YOUR OBJECTIVE ::
Return verbatim the line containing "## NaSrRhF6 (space group P312)" together with all lines that follow it in the records, and no other material.

PROVIDED RECORDS ::
Computed values

Within r²SCAN, BaCuSi2O6 (Cmcm) is found to have a magnetic moment per atom of 0.00 μB/atom. iron diboride (FeB2) (No. 59) was studied in r²SCAN, where its magnetic moment per atom equals 0.00 μB/atom. indium antimonate (InSbO4) (No. 14) was studied in GGA-PBE, where its magnetic moment per atom equals 0.00 μB/atom. Within r²SCAN+rVV10, SbNS2F6 (No. 12) is found to have a magnetic moment per atom of 0.00 μB/atom. Within GGA-PBE, Ta5C3S4 (No. 156) is found to have a magnetic moment per atom of 0.00 μB/atom. CePt2Si2 (No. 129) was studied in r²SCAN, where its magnetic moment per atom equals 0.00 μB/atom. SrPbP2S6 (P21) was studied in r²SCAN+rVV10, where its magnetic moment per atom equals 0.00 μB/atom. Within r²SCAN, erbium oxyselenide (Er2O2Se) (No. 164) (remark: 4f moments left out) is found to have a magnetic moment per atom of 0.00 μB/atom. Within HSEsol, CdB2Te4 (I-4) is found to have a magnetic moment per atom of 0.00 μB/atom. Within r²SCAN, Cs7NaSi8 (No. 205) is found to have a magnetic moment per atom of 0.00 μB/atom. cobalt arsenide sulfide (CoAsS) (No. 31) was studied in GGA-PBE, where its magnetic moment per atom equals 0.00 μB/atom. YB (No. 166) was studied in GGA-PBE, where its magnetic moment per atom equals 0.00 μB/atom.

First-principles data

## Ba2SrCu3As3 (space group R32), +1% axial strain in the [11-20] direction
HSE results
remark: doubtful
calculated smallest direct gap: 0.620 eV

## ZnInAsTe (space group R3m)
HSE results
calculated smallest direct gap: 0.965 eV

## Li9BiSb2 (space group Immm), -0.75% biaxial strain in the (001) plane
r²SCAN results
calculated smallest direct gap: 1.054 eV

## C6H16Al2Cl4N2 (space group P-1), +1% axial strain in the [010] direction
HISS results
calculated smallest direct gap: 7.956 eV

## Cd2Zn3Se5 (space group I-4m2)
evGW@r2SCAN results
calculated smallest direct gap: 2.054 eV

## Li3AgLu4Te8 (space group P-3m1)
GGA-PBEsol results
calculated smallest direct gap: 0.621 eV

## TeOCl4 (space group I4/m), fixed WOCl4 cell
DD-RSH-CAM results
calculated smallest direct gap: 2.973 eV

## CsVCl6 (space group F-43m)
HSE results
calculated smallest direct gap: 2.165 eV
shear modulus (Hill average): 1.26 GPa
Young's modulus (Hill average): 3.45 GPa
elastic constant C11: 5.66 GPa
elastic constant C12: 4.03 GPa
elastic constant C44: 1.68 GPa

## C4H5N3O2 (space group P1), under 2 GPa
LDA results
calculated smallest direct gap: 2.023 eV

## Cd2Hg2Se3Te (space group P3m1)
HSE results
calculated smallest direct gap: 0.202 eV

## Sr2NiF6 (space group Cmce)
GW (G0W0@r2SCAN) results
remark: doubtful
calculated smallest direct gap: 4.299 eV

## Pb5Se4Te (space group I4/mmm)
GGA-PBEsol results
remark: doubtful: the gap is so narrow that the bands may be crossed or inverted
calculated smallest direct gap: 0.135 eV

## Cu2GaAlO4 (space group P-3m1)
GGA-PBEsol results
calculated smallest direct gap: 2.115 eV

## orthorhombic Bi2Se3 (space group Pnma), shear strain of +0.75% between the [010] and [001] directions
SG4 results
calculated smallest direct gap: 0.935 eV
observed: unstrained Bi2Se3 (R-3m): band gap = 0.3 eV (298 K)

## kesterite Cu2ZnSnSe4, shear strain of +4.5% between the [100] and [001] directions
HSE results
calculated smallest direct gap: 0.702 eV
observed: unstrained Cu2ZnSnSe4 (kesterite, I-4): band gap = 1.0 eV (approximate value)

## W3S2Se2Te2 (space group P3m1)
GW (G0W0@HSE06) results
remark: doubtful: the step to a band edge, which was taken from another method's bands, may not hold here
calculated smallest direct gap: 2.133 eV

## NaSrRhF6 (space group P312)
HSE results
calculated smallest direct gap: 4.694 eV

## W2S3Se (space group R3m)
GFN1-xTB (tight binding) results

ANSWER AREA ::
## NaSrRhF6 (space group P312)
HSE results
calculated smallest direct gap: 4.694 eV

## W2S3Se (space group R3m)
GFN1-xTB (tight binding) results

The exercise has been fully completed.